Your task is to return the data below, word for word.

[Saved entries]
________________

{"compound": "Sn6CuPd", "space_group": "R-3, no. 148", "method": "HSE12", "density of electronic states g(E) within roughly 0.2 eV on either side of the Fermi level [states/eV per atom]": 0.331}
{"compound": "RuIrO3", "space_group": "Pm-3m, no. 221", "method": "r2SCAN+SOC", "remark": "doubtful", "density of electronic states g(E) within roughly 0.2 eV on either side of the Fermi level [states/eV per atom]": 1.054, "maximum spin magnetic moment on a single atom [μ_B]": 2.059, "maximum on-site orbital magnetic moment (absolute value) [μ_B]": 1.002}
{"compound": "MgCu3", "space_group": "Pm-3m, no. 221", "method": "optB86b-vdW", "density of electronic states g(E) within roughly 0.2 eV on either side of the Fermi level [states/eV per atom]": 0.309, "Voigt–Reuss–Hill shear modulus [GPa]": 43.49, "polycrystalline Young's modulus (Hill) [GPa]": 114.6, "elastic stiffness coefficient c11 [GPa]": 134.1, "elastic stiffness coefficient c12 [GPa]": 89.98, "elastic stiffness coefficient c44 [GPa]": 68.34}
{"compound": "TaRuCoGa", "space_group": "F-43m", "system": "-2% biaxial strain in the (111) plane", "method": "HSE06", "density of electronic states g(E) within roughly 0.2 eV on either side of the Fermi level [states/eV per atom]": 0.244, "spin polarization P close to the Fermi level [%]": 99.39, "maximum spin magnetic moment on a single atom [μ_B]": 1.451}
{"compound": "Pt2TiS2Se4", "space_group": "P3m1, no. 156", "system": "at 1.5 GPa", "method": "rev-vdW-DF2", "density of electronic states g(E) within roughly 0.2 eV on either side of the Fermi level [states/eV per atom]": 0.269}
{"compound": "CrW3C2N2", "space_group": "P3m1", "method": "HSE06", "density of electronic states g(E) within roughly 0.2 eV on either side of the Fermi level [states/eV per atom]": 0.284, "Voigt–Reuss–Hill shear modulus [GPa]": 287.9, "polycrystalline Young's modulus (Hill) [GPa]": 699.4, "elastic stiffness coefficient c11 [GPa]": 741.4, "elastic stiffness coefficient c12 [GPa]": 198.5, "elastic stiffness coefficient c13 [GPa]": 228.6}
{"compound": "Ag2Ta3", "space_group": "I4/mmm, no. 139", "system": "on the lattice of Ta3Cu2", "method": "r2SCAN", "density of electronic states g(E) within roughly 0.2 eV on either side of the Fermi level [states/eV per atom]": 0.511}
{"compound": "AsS2", "space_group": "P-3m1, no. 164", "method": "rev-vdW-DF2", "density of electronic states g(E) within roughly 0.2 eV on either side of the Fermi level [states/eV per atom]": 0.474, "mean magnitude of the group velocity on the Fermi surface [10⁵ m/s]": 4.730, "Voigt–Reuss–Hill shear modulus [GPa]": 17.62, "polycrystalline Young's modulus (Hill) [GPa]": 46.00, "relative energy vs. the P21 polymorph [meV per atom]": 108.7, "VRH Poisson's ratio": 0.305}
{"compound": "Sb2STe2", "space_group": "Imm2, no. 44", "system": "on the lattice of Ga2STe2", "method": "PBEsol", "density of electronic states g(E) within roughly 0.2 eV on either side of the Fermi level [states/eV per atom]": 0.443}
{"compound": "Ti2ZnN", "space_group": "R-3m", "system": "+1.6% uniaxial strain along [1-100]", "method": "OFR2", "density of electronic states g(E) within roughly 0.2 eV on either side of the Fermi level [states/eV per atom]": 0.632, "mean magnitude of the group velocity on the Fermi surface [10⁵ m/s]": 2.925}
{"compound": "Sn3S4Te2", "space_group": "P-3m1", "system": "on the lattice of Ti3S4Te2", "method": "HSE06", "density of electronic states g(E) within roughly 0.2 eV on either side of the Fermi level [states/eV per atom]": 0.305}
{"compound": "MoNb4Hf4", "space_group": "I4/mmm, no. 139", "system": "-2.4% uniaxial strain along [100]", "method": "r2SCAN", "density of electronic states g(E) within roughly 0.2 eV on either side of the Fermi level [states/eV per atom]": 1.430, "elastic strain energy [meV per atom]": 5.215, "σ (uniaxial, tension positive) [GPa]": -3.448}
{"compound": "Nb3Mo3SnGe", "space_group": "R3", "method": "WC", "density of electronic states g(E) within roughly 0.2 eV on either side of the Fermi level [states/eV per atom]": 0.413}
{"compound": "PtSi4", "space_group": "Ccce, no. 68", "method": "LDA", "density of electronic states g(E) within roughly 0.2 eV on either side of the Fermi level [states/eV per atom]": 0.106}
{"compound": "Al8Ta", "space_group": "I4/mmm, no. 139", "method": "HSE06", "density of electronic states g(E) within roughly 0.2 eV on either side of the Fermi level [states/eV per atom]": 0.487}
{"compound": "In2GaP2As", "space_group": "Immm", "system": "at 20 GPa", "method": "HSE06", "density of electronic states g(E) within roughly 0.2 eV on either side of the Fermi level [states/eV per atom]": 0.354}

________________

Expected output:
{"compound": "Sn6CuPd", "space_group": "R-3, no. 148", "method": "HSE12", "density of electronic states g(E) within roughly 0.2 eV on either side of the Fermi level [states/eV per atom]": 0.331}
{"compound": "RuIrO3", "space_group": "Pm-3m, no. 221", "method": "r2SCAN+SOC", "remark": "doubtful", "density of electronic states g(E) within roughly 0.2 eV on either side of the Fermi level [states/eV per atom]": 1.054, "maximum spin magnetic moment on a single atom [μ_B]": 2.059, "maximum on-site orbital magnetic moment (absolute value) [μ_B]": 1.002}
{"compound": "MgCu3", "space_group": "Pm-3m, no. 221", "method": "optB86b-vdW", "density of electronic states g(E) within roughly 0.2 eV on either side of the Fermi level [states/eV per atom]": 0.309, "Voigt–Reuss–Hill shear modulus [GPa]": 43.49, "polycrystalline Young's modulus (Hill) [GPa]": 114.6, "elastic stiffness coefficient c11 [GPa]": 134.1, "elastic stiffness coefficient c12 [GPa]": 89.98, "elastic stiffness coefficient c44 [GPa]": 68.34}
{"compound": "TaRuCoGa", "space_group": "F-43m", "system": "-2% biaxial strain in the (111) plane", "method": "HSE06", "density of electronic states g(E) within roughly 0.2 eV on either side of the Fermi level [states/eV per atom]": 0.244, "spin polarization P close to the Fermi level [%]": 99.39, "maximum spin magnetic moment on a single atom [μ_B]": 1.451}
{"compound": "Pt2TiS2Se4", "space_group": "P3m1, no. 156", "system": "at 1.5 GPa", "method": "rev-vdW-DF2", "density of electronic states g(E) within roughly 0.2 eV on either side of the Fermi level [states/eV per atom]": 0.269}
{"compound": "CrW3C2N2", "space_group": "P3m1", "method": "HSE06", "density of electronic states g(E) within roughly 0.2 eV on either side of the Fermi level [states/eV per atom]": 0.284, "Voigt–Reuss–Hill shear modulus [GPa]": 287.9, "polycrystalline Young's modulus (Hill) [GPa]": 699.4, "elastic stiffness coefficient c11 [GPa]": 741.4, "elastic stiffness coefficient c12 [GPa]": 198.5, "elastic stiffness coefficient c13 [GPa]": 228.6}
{"compound": "Ag2Ta3", "space_group": "I4/mmm, no. 139", "system": "on the lattice of Ta3Cu2", "method": "r2SCAN", "density of electronic states g(E) within roughly 0.2 eV on either side of the Fermi level [states/eV per atom]": 0.511}
{"compound": "AsS2", "space_group": "P-3m1, no. 164", "method": "rev-vdW-DF2", "density of electronic states g(E) within roughly 0.2 eV on either side of the Fermi level [states/eV per atom]": 0.474, "mean magnitude of the group velocity on the Fermi surface [10⁵ m/s]": 4.730, "Voigt–Reuss–Hill shear modulus [GPa]": 17.62, "polycrystalline Young's modulus (Hill) [GPa]": 46.00, "relative energy vs. the P21 polymorph [meV per atom]": 108.7, "VRH Poisson's ratio": 0.305}
{"compound": "Sb2STe2", "space_group": "Imm2, no. 44", "system": "on the lattice of Ga2STe2", "method": "PBEsol", "density of electronic states g(E) within roughly 0.2 eV on either side of the Fermi level [states/eV per atom]": 0.443}
{"compound": "Ti2ZnN", "space_group": "R-3m", "system": "+1.6% uniaxial strain along [1-100]", "method": "OFR2", "density of electronic states g(E) within roughly 0.2 eV on either side of the Fermi level [states/eV per atom]": 0.632, "mean magnitude of the group velocity on the Fermi surface [10⁵ m/s]": 2.925}
{"compound": "Sn3S4Te2", "space_group": "P-3m1", "system": "on the lattice of Ti3S4Te2", "method": "HSE06", "density of electronic states g(E) within roughly 0.2 eV on either side of the Fermi level [states/eV per atom]": 0.305}
{"compound": "MoNb4Hf4", "space_group": "I4/mmm, no. 139", "system": "-2.4% uniaxial strain along [100]", "method": "r2SCAN", "density of electronic states g(E) within roughly 0.2 eV on either side of the Fermi level [states/eV per atom]": 1.430, "elastic strain energy [meV per atom]": 5.215, "σ (uniaxial, tension positive) [GPa]": -3.448}
{"compound": "Nb3Mo3SnGe", "space_group": "R3", "method": "WC", "density of electronic states g(E) within roughly 0.2 eV on either side of the Fermi level [states/eV per atom]": 0.413}
{"compound": "PtSi4", "space_group": "Ccce, no. 68", "method": "LDA", "density of electronic states g(E) within roughly 0.2 eV on either side of the Fermi level [states/eV per atom]": 0.106}
{"compound": "Al8Ta", "space_group": "I4/mmm, no. 139", "method": "HSE06", "density of electronic states g(E) within roughly 0.2 eV on either side of the Fermi level [states/eV per atom]": 0.487}
{"compound": "In2GaP2As", "space_group": "Immm", "system": "at 20 GPa", "method": "HSE06", "density of electronic states g(E) within roughly 0.2 eV on either side of the Fermi level [states/eV per atom]": 0.354}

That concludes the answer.